WHAT YOU WILL DO: Exactly the lines below from the one with "InCr3Te3 in P63/m, Te" up to and including the one with "With ML-r2SCAN and r2SCAN+rVV10, we obtain for Ba2Ag2HfSe5" make up the answer, with nothing else added.

[Collected data entries]
ML estimates for real and hypothetical materials:

When a-TiAlCaOx (Ti:Al:Ca = 50:36:14) is calculated with ML-r²SCAN+rVV10 (remark: a learned potential made the glass), the formation energy E_f is -3.30 eV per atom.

When Co–Nb–Si metallic glass (80 at.% Co, 5 at.% Nb and 15 at.% Si) is calculated with ML-r2SCAN (remark: a learned potential made the glass), the formation energy E_f is -0.03 eV per atom.

We ran ML-r2SCAN on amorphous Co50B42C8 (remark: a learned potential made the glass) and found that its formation energy E_f is 0.04 eV per atom.

We ran ML-r²SCAN+rVV10 on a-Ge–As–Se (24 at.% Ge, 33 at.% As and 43 at.% Se) (remark: a learned potential made the glass) and found that its formation energy E_f is -0.07 eV per atom.

When a-ZrSrTiSiOx (Zr:Sr:Ti:Si = 36:24:24:16) is calculated with ML-r²SCAN+rVV10 (remark: a learned potential made the glass), the formation energy E_f is -3.42 eV per atom.

When a-Ti-B-O-N (cation ratio Ti:B = 85:15, N/(N+O) = 0.3) is calculated with ML-r²SCAN+rVV10 (remark: a learned potential made the glass), the formation energy E_f is -2.58 eV per atom.

When amorphous Zn29Ag27Ga22W22 oxide is calculated with ML-r²SCAN+rVV10 (remark: a learned potential made the glass), the formation energy E_f is -1.72 eV per atom.

When a-Si-Sr-O-N (cation ratio Si:Sr = 95:5, N/(N+O) = 0.5) is calculated with ML-r²SCAN+rVV10 (remark: a learned potential made the glass), the formation energy E_f is -1.93 eV per atom.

tetragonal NbRh2Au (P4/mmm); ML-r2SCAN; stiffness coefficient c11: 357 GPa
tetragonal Nb2Ga13Si4N3 (I4/mmm); ML-r2SCAN; stiffness coefficient c11: 202 GPa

# Predictions of a model fitted to DFT (not simulated directly)

According to ML-r2SCAN, amorphous Zr44As26In23S7 (remark: a learned potential made the glass) has a static dielectric constant of 20.9.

La3Ag4Rh3N2 in I-4m2 by ML-r²SCAN => formation energy per atom -0.6 eV atom⁻¹
monoclinic CsTlGeOSe2 in C2/m by ML-r2SCAN+rVV10 => electron effective mass 0.9 m_0
1L-BiOCl on a Rh(100) electrode by ML-r2SCAN+rVV10 with HSE06 band edges (remark: this method failed a lab check) => n-type SBH -0.2 eV
crystalline Mo3Ni on amorphous HfO2 by ML-r²SCAN (remark: a learned potential made the glass; this method failed a lab check) => effective work function 4.1 eV
cubic TbIrGa3 in Pm-3m, (211)-oriented surface by ML-r²SCAN => specific surface energy 1.4 J m-2
monoclinic Pb3Pa2Se8 in C2/m, neutral vacant Pb site, under lead-rich conditions by ML-r2SCAN+rVV10 => formation energy E_f 2.2 eV
MoSi-terminated Mo3Si(001) (A15 structure)/Zn(0001) interface by ML-r2SCAN+rVV10 (remark: this method failed a lab check) => work of interfacial separation per unit area 2.6 J m-2
CdSc4InO8 in F-43m by ML-r²SCAN => B_0 154 GPa
BaAg2TiS4 in I222 by ML-HSE06 => electronic dielectric constant 6.5
Nb in Im-3m, dilute Hf solute by ML-r²SCAN => solution energy referenced to the solute's elemental chemical potential 0.3 eV
BiMgVO5 in P21/c, Si on V's site by ML-HSE06 (remark: further charges may be stable) => acceptor level (−1/0) above E_v 0.7 eV
monoclinic ordered Ta0.5Nb0.5W2 in C2/m by ML-GGA-PBEsol => electron-phonon resistivity at 300 K 5 μΩ·cm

A fitted model's guesses for materials that may not exist (not calculations)

We ran ML-r²SCAN on tetragonal Zr2PdGa8 [I4/mmm, No. 139] and found that its minimum plasma frequency is 3.47 eV.
We ran ML-r²SCAN on orthorhombic Ta4RhIr3 [Pmmm, No. 47] and found that its minimum plasma frequency is 6.52 eV.
When triclinic Na5Ga4 [P-1, No. 2] is calculated with ML-r²SCAN, the minimum plasma frequency is 1.83 eV.
We ran ML-r²SCAN on orthorhombic Sc6PdSn2 [Pccm, No. 49] and found that its minimum plasma frequency is 1.24 eV.
When tetragonal Ca3ZnGa3Pd13Pt7 [I-42m, No. 121] is calculated with ML-r²SCAN, the minimum plasma frequency is 2.63 eV.
We ran ML-r²SCAN on rhombohedral ScSi2Sb2 [R32, No. 155] and found that its minimum plasma frequency is 2.27 eV.
We ran ML-r²SCAN on tetragonal Si2ScZn [I4/mmm, No. 139] and found that its minimum plasma frequency is 4.23 eV.
When orthorhombic Cu6In5 [Cmmm, No. 65] is calculated with ML-r²SCAN, the minimum plasma frequency is 6.28 eV.
We ran ML-r²SCAN on orthorhombic Mg4TiCu5Pd9 [Cmmm, No. 65] and found that its minimum plasma frequency is 3.44 eV.
We ran ML-r²SCAN on monoclinic La4ZnPt [P2_1/m, No. 11] and found that its minimum plasma frequency is 2.20 eV.
We ran ML-r²SCAN on tetragonal Y5Rh2As [I4/mcm, No. 140] and found that its minimum plasma frequency is 2.04 eV.
When tetragonal LuCr2Zn4 [I4/mmm, No. 139] is calculated with ML-r²SCAN, the minimum plasma frequency is 1.98 eV.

ML-r2SCAN+U gives CuNb3O8 (P21/m) an effective mass of holes of 7.1 m0.
ML-r2SCAN+U predicts that NiMoO₃ (P1̄) has an effective mass of holes of 4.5 m0.
ML-r2SCAN+rVV10 gives CsCdAuSe2 (Cmme) an effective mass of holes of 0.76 m0.
ML-DFT-r2SCAN predicts that LaYAg₂GeTeO₅ (I4mm) has an effective mass of holes of 0.76 m0.
ML-DFT-r2SCAN predicts that AgCd₃F₈ (Cm) has an effective mass of holes of 5.4 m0.
ML-DFT-r2SCAN gives Sr₂(OH)₂ICl (P3m1) an effective mass of holes of 1.60 m0.
ML-DFT-r2SCAN predicts that Ga2Ge2SeS (P3m1) has an effective mass of holes of 0.33 m0.
ML-r2SCAN+rVV10 gives Rb2NaPaSe4 (P2/m) an effective mass of holes of 1.54 m0.
ML-DFT-r2SCAN predicts that Y₄Sc₂O₉ (P1) has an effective mass of holes of 6.8 m0.
ML-DFT-r2SCAN predicts that Ba₄Sc₆O₁₂S (I4̄3m) has an effective mass of holes of 7.2 m0.
ML-r2SCAN+rVV10 predicts that B₁₈H₁₆Te₂ (P2₁/c) has an effective mass of holes of 5.4 m0.
ML-DFT-r2SCAN predicts that ZnCu₂Sn₃F₁₈ (Cc) has an effective mass of holes of 27.2 m0.
ML-DFT-r2SCAN gives CdHfN₂ (P3m1) an effective mass of holes of 0.70 m0.
ML-DFT-r2SCAN gives CsF₅ (C2/c) an effective mass of holes of 8.8 m0.
ML-r2SCAN+U gives ordered Hf₀.₅Ti₀.₅P₂O₇ (C2) an effective mass of holes of 7.1 m0.
ML-DFT-r2SCAN gives TaAg₇B₆S₁₅ (I4̄) an effective mass of holes of 1.83 m0.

ML-DFT (r2SCAN) predicts that amorphous SiO2/HfO2 with an oxide layer of 50% Ta and 50% V (remark: a learned potential made the glass; this method failed a lab check; the HfO2 is largely crystalline) has a ΔVth of -0.288 V.
ML-DFT (r2SCAN) predicts that amorphous SiO₂/HfO₂ with a mixed-oxide dipole layer (75% Ho, 25% Al) (remark: a learned potential made the glass; this method failed a lab check; the HfO2 is largely crystalline) has a ΔVth of -0.263 V.
ML-DFT (r2SCAN) predicts that the a-SiO₂/a-HfO₂ heterostructure with a ternary oxide interlayer of 50 cation% Sn and 50 cation% Zr at a cation sheet density of 10.9×10¹⁴ cm⁻² (remark: a learned potential made the glass; this method failed a lab check; the HfO2 is largely crystalline) has a ΔVth of -0.101 V.
ML-DFT (r2SCAN) predicts that amorphous SiO2/HfO2 with an oxide layer of 75% Lu and 25% Ga (remark: a learned potential made the glass; this method failed a lab check; the HfO2 is largely crystalline) has a ΔVth of -0.171 V.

Estimates from a network trained on simulations for possibly hypothetical materials (not calculations)

K2FrFeO3 (Cmme) by ML-r²SCAN+U -> effective mass of a hole (m*_h) 15 m_e
In0.9375Ga0.0625As0.75P0.25/gallium arsenide heterojunction on a (001) InP substrate by ML-HSE06 + spin-orbit coupling (remark: this method failed a lab check) -> conduction band offset ΔE_c (positive if lower in In0.9375Ga0.0625As0.75P0.25) 0.3 eV
KSbS3 (#227) by ML-r2SCAN -> predicted band gap 0.7 eV
Zr5CTe3 (#65) by ML-r2SCAN -> bulk modulus B 86 GPa
Ag2HfSb (#194) by ML-PBEsol + spin-orbit coupling -> electrical resistivity at 300 K 48 micro-ohm cm
boron oxide (01−11) with a hafnium(0001) overlayer by ML-r²SCAN+rVV10 with HSE06 band edges -> n-type Schottky barrier height 3.2 eV
MgAl2C2 (#164), (0001) slab by an ML model of the study of adsorption in HSE06 (starting from r²SCAN's structures) -> CO adsorption energy (HSE06) -0.9 eV
HfP2Mn3 (#191) by ML-r2SCAN -> plasma frequency ω_p 2.8 eV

{"compound": "O₂₄V₇Bi", "space_group": "Fmmm", "method": "ML-r2SCAN", "K0 [GPa]": 45.0}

compound, symmetry, theory, result
IrZrSrO6, "P312, no. 149", ML-r2SCAN meta-GGA, effective mass of holes 6 mₑ
SnSr3Sb2O7F2, "Imm2, no. 44", "ML-r2SCAN+rVV10, averaged at 300 K", direction-averaged hole mass 1.0 mₑ
PaLiRbBr6, "P-31c, no. 163", ML-r2SCAN+rVV10, effective mass of holes 48 mₑ
MnTa4Cs2SiSe11, "P-1, no. 2", ML-r2SCAN meta-GGA, effective mass of holes 4 mₑ
Pa2Sr2O7, "P21, no. 4", ML-r2SCAN meta-GGA, effective mass of holes 2.9 mₑ
CrCu2Sb4Xe8F45, I-4, ML-r2SCAN+U, effective mass of holes 32 mₑ
Si15H15F3N2O2P, "P-1, no. 2", ML-r2SCAN+rVV10, effective mass of holes 4 mₑ
RbBa2CrBr8, P2/m, ML-r2SCAN+U+rVV10, effective mass of holes 4 mₑ
Ti2LiN3, "Immm, no. 71", ML-r2SCAN meta-GGA, effective mass of holes 0.4 mₑ
BeTl6F8, "Fm-3m, no. 225", ML-r2SCAN meta-GGA, effective mass of holes 1.4 mₑ
KMgF3, Pm-3m, ML-r2SCAN meta-GGA, effective mass of holes 4 mₑ
InBePS4, "Fmm2, no. 42", ML-r2SCAN meta-GGA, effective mass of holes 0.9 mₑ
Fe3O5Ag, "P21/c, no. 14", ML-r2SCAN+U, effective mass of holes 4 mₑ
Rb2Ba3NpO6, C2/m, ML-r2SCAN meta-GGA, effective mass of holes 26 mₑ
Rb2AsPF12, "Fddd, no. 70", ML-r2SCAN meta-GGA, effective mass of holes 22 mₑ
IrSr3NaO6, "P1, no. 1", ML-r2SCAN meta-GGA, effective mass of holes 9 mₑ
Sr2SeO6H2, "C2/c, no. 15", ML-r2SCAN meta-GGA, effective mass of holes 6 mₑ
CuClF, "P42/mmc, no. 131", ML-r2SCAN+U, effective mass of holes 2.3 mₑ
CrZn3N4, "Pmn21, no. 31", ML-r2SCAN meta-GGA, effective mass of holes 1.2 mₑ
Ag4Cu2Be3O6, "I41/acd, no. 142", "ML-r2SCAN, without spin-orbit coupling, averaged at 300 K, over all directions", direction-averaged hole mass 2.6 mₑ
Zr3As2H4O13, "P21/c, no. 14", ML-r2SCAN meta-GGA, effective mass of holes 9 mₑ
AlNiNd3S7, "P63, no. 173", ML-r2SCAN+rVV10, effective mass of holes 2.9 mₑ
CrCaNaF6, "C2/c, no. 15", ML-r2SCAN+U, effective mass of holes 39 mₑ
Mn3Ca2OsO6, C2/m, ML-r2SCAN meta-GGA, effective mass of holes 4 mₑ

Machine-learning estimates for real and hypothetical materials (not first-principles results).

Formula  Space group  Method  Resistivity at 300 K [μΩ cm]
Pt5As2  C2/c  ML-DFT-PBEsol  55
Sc5GeO5  #12  ML-DFT-r2SCAN  39
CaZn2Al2Si2  #47  ML-DFT-PBEsol  15
CaZr6NiSnN3  C2/m  ML-DFT-r2SCAN  71
NaPb12  #139  ML-DFT-r2SCAN  78
MoPd7  #187  ML-DFT-r2SCAN  34
CaHf6Zn3C15  #89  ML-DFT-r2SCAN  48
ordered Ti0.75Zr0.25Tl  #194  ML-DFT-PBEsol  72
Be6V6NiB4Pd  #5  ML-DFT-r2SCAN  62
La2NBr  #166  ML-PBEsol with spin–orbit coupling  47
La2PtCuGe2  #187  ML-DFT-r2SCAN  57
MgLa  #123  ML-DFT-r2SCAN  54
Sc4InSe2  #63  ML-DFT-r2SCAN  93
Zr2Ga8B  #38  ML-DFT-r2SCAN  28
ScAg4Sn2IrRh  #123  ML-DFT-PBEsol  21
Y2Ni4CuB4  #12  ML-DFT-r2SCAN  53
ScNbB4  Cmm2  ML-DFT-r2SCAN  10
LaNiCu2  #63  ML-DFT-r2SCAN  31
Y2InBi2  #127  ML-DFT-r2SCAN  76
SrAg2Si2  #139  ML-PBEsol with spin–orbit coupling  11
Y3Ag4Ga4  #71  ML-DFT-r2SCAN  34
Sc4HfN5  #12  ML-DFT-r2SCAN  13
Y4Nb5Ge3N4  #193  ML-DFT-r2SCAN  93
TiFe2  #194  ML-DFT-PBEsol  44
In14BiIr21S15  #139  ML-DFT-r2SCAN  70
Sc2HfTaOs4  P4/mmm  ML-DFT-r2SCAN  3.5
Fe7In  #229  ML-DFT-PBEsol  15
TiMo2Te6  #12  ML-DFT-r2SCAN  148
Pd2Te  #62  ML-DFT-PBEsol  48
MgZr12Be3C14  #166  ML-DFT-r2SCAN  25
Sc2Cu  #139  ML-DFT-r2SCAN  39
BaLa8Co12Ir7  P3  ML-DFT-r2SCAN  152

Values estimated by a neural network for real and hypothetical materials.

Q: What does ML-r2SCAN meta-GGA give for the (10$\bar{1}$0) surface plane of hexagonal Ga4 Pd3 (P6$_3$/m)?
A: The surface energy is 1.10 J/m2.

Ca5Al2Sb6 in Pbam, C on Sb's site by ML-r²SCAN+rVV10 with HSE06 band edges (remark: further charges may be stable) → acceptor ionization energy (0/1−) 0.00 eV
AgBiSe2 in P212121, #19, selenium self-interstitial by ML-r²SCAN with HSE06 band edges (remark: further charges may be stable) → acceptor ionization energy (0/1−) 1.00 eV
LaPSe in Pnma, #62, phosphorus vacancy by ML-r²SCAN with HSE06 band edges (remark: further charges may be stable) → acceptor ionization energy (0/1−) 0.33 eV
SnInAgTe4 in I-4, #82, silver antisite on the indium site by ML-r²SCAN+rVV10 with HSE06 band edges (remark: further charges may be stable) → acceptor ionization energy (0/1−) 0.17 eV
ordered In1.5Ga0.5O3 in R-3, #148, substitutional nitrogen impurity at the oxygen site by ML-DFT-HSE06 (remark: further charges may be stable) → acceptor ionization energy (0/1−) 1.94 eV
Cu16SiB16S31 in P2, #3, substitutional aluminum impurity at the sulfur site by ML-DFT-HSE06 (remark: further charges may be stable) → acceptor ionization energy (0/1−) 1.27 eV
SnZn2SiP4 in I-4, #82, phosphorus vacancy by ML-r²SCAN with HSE06 band edges (remark: further charges may be stable) → acceptor ionization energy (0/1−) 1.28 eV
InP in F-43m, Mg on In's site by ML-r²SCAN+rVV10 with HSE06 band edges (remark: further charges may be stable) → acceptor ionization energy (0/1−) 0.04 eV
ZnCaSrP2 in Cmc21, #36, substitutional lithium impurity at the zinc site by ML-r²SCAN with HSE06 band edges (remark: further charges may be stable) → acceptor ionization energy (0/1−) 0.01 eV
TeSe5 in C2, #5, substitutional nitrogen impurity at the selenium site by ML-r²SCAN+rVV10 with HSE06 band edges (remark: further charges may be stable) → acceptor ionization energy (0/1−) 0.49 eV
Ga3B5O12 in R3, #146, boron antisite on the gallium site by ML-r²SCAN with HSE06 band edges (remark: further charges may be stable) → acceptor ionization energy (0/1−) 5.86 eV
Ge2SiAs3 in C2/m, #12, substitutional tellurium impurity at the arsenic site by ML-DFT-HSE06 (remark: further charges may be stable) → acceptor ionization energy (0/1−) 1.10 eV
ZrBeN2 in I-42d, #122, nitrogen self-interstitial by ML-DFT-HSE06 (remark: further charges may be stable) → acceptor ionization energy (0/1−) 1.81 eV
Ba5Sb4 in Cmce, N on Sb's site by ML-r²SCAN+rVV10 with HSE06 band edges (remark: further charges may be stable) → acceptor ionization energy (0/1−) 0.56 eV
CsSbP2O8 in P-3, #147, substitutional carbon impurity at the antimony site by ML-DFT-HSE06 (remark: further charges may be stable) → acceptor ionization energy (0/1−) 1.49 eV
InCr3Te3 in P63/m, Te vacancy by ML-DD-RSH-CAM (remark: further charges may be stable) → acceptor ionization energy (0/1−) 0.74 eV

# ML estimates for known or invented materials (not first-principles results)

With ML-r2SCAN and r2SCAN+rVV10, we obtain for Ba2Ag2HfSe5 [C2/m] a birefringence of 0.33.
Calculations on BeSeO₃·H₂O [P2₁2₁2₁, no. 19] with ML-HSE06, of the electrons alone, at long wavelengths yield a birefringence of 0.07.
With ML-r2SCAN and r2SCAN+rVV10, we obtain for Sr₃Mg₂Sc₂F₁₆ [Pbcn, no. 60] a birefringence of 0.01.
Calculations on SrVF₇ [P2₁/m, no. 11] with ML-hybrid DFT (HSE06) yield a birefringence of 0.03.
With ML-hybrid DFT (HSE06), we obtain for Cu3Zn(OH)6Br2 [R-3m] a birefringence of 0.05.
With ML-hybrid DFT (HSE06), we obtain for Mg₂SnWO₇ [P1̄, no. 2] a birefringence of 0.09.
Calculations on CaMgNiF6 [P-42m] with ML-hybrid DFT (HSE06) yield a birefringence of 0.02.
With ML-HSEsol, of the electrons alone, at long wavelengths, we obtain for Mg₃Zn₂₁Ga₁₆Sb₃₂ [Pnma, no. 62] a birefringence of 0.09.
Calculations on Nd₃MoO₇ [C222₁, no. 20] with ML-hybrid DFT (HSE06) yield a birefringence of 0.06.
Calculations on CrTiMoO6 [P42nm] with ML-r2SCAN, of the electrons alone, at long wavelengths yield a birefringence of 0.10.
Calculations on NaInPo₂ [I4̄2d, no. 122] with ML-r2SCAN, of the electrons alone, at long wavelengths yield a birefringence of 0.06.
Calculations on potassium ditelluride [Pbam, no. 55] with ML-hybrid DFT (HSE06) yield a birefringence of 0.62.
Calculations on CaGa2GeN4 [I-42m] with ML-DFT (r2SCAN) yield a birefringence of 0.06.
With ML-DFT (r2SCAN), we obtain for MgVSiO₄ [Imma, no. 74] a birefringence of 0.09.
With ML-hybrid DFT (HSE06), we obtain for Ba₃MgMn₂O₈ [P4mm, no. 99] a birefringence of 0.17.
Calculations on CsNa(ClO₄)₂ [R3̄m, no. 166] with ML-DFT (r2SCAN) yield a birefringence of 0.00.
Calculations on TeTiTaO6 [P42nm] with ML-r2SCAN+U and HSE06 yield a birefringence of 0.28.
Calculations on YSiTe3 [P-31m] with ML-r2SCAN and r2SCAN+rVV10 yield a birefringence of 0.49.
With ML-hybrid DFT (HSE06), we obtain for Ca6C2NF [Fm-3m] a birefringence of 0.00.
With ML-DFT (r2SCAN), we obtain for Ba₃ZnO₄ [P4/mmm, no. 123] a birefringence of 0.03.
With ML-r2SCAN+U, of the electrons alone, at long wavelengths, we obtain for Ni₆PdO₈ [Fm3̄m, no. 225] a birefringence of 0.01.
With ML-DFT (r2SCAN), we obtain for KNa₂AuO₂ [Pnnm, no. 58] a birefringence of 0.11.
Calculations on Al2InGaCu2S6 [P-1] with ML-hybrid DFT (HSE06) yield a birefringence of 0.12.
With ML-hybrid DFT (HSE06), we obtain for Li₆CoNi₂F₁₂ [R3m, no. 160] a birefringence of 0.01.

ANSWER TO THE PROBLEM:
InCr3Te3 in P63/m, Te vacancy by ML-DD-RSH-CAM (remark: further charges may be stable) → acceptor ionization energy (0/1−) 0.74 eV

# ML estimates for known or invented materials (not first-principles results)

With ML-r2SCAN and r2SCAN+rVV10, we obtain for Ba2Ag2HfSe5 [C2/m] a birefringence of 0.33.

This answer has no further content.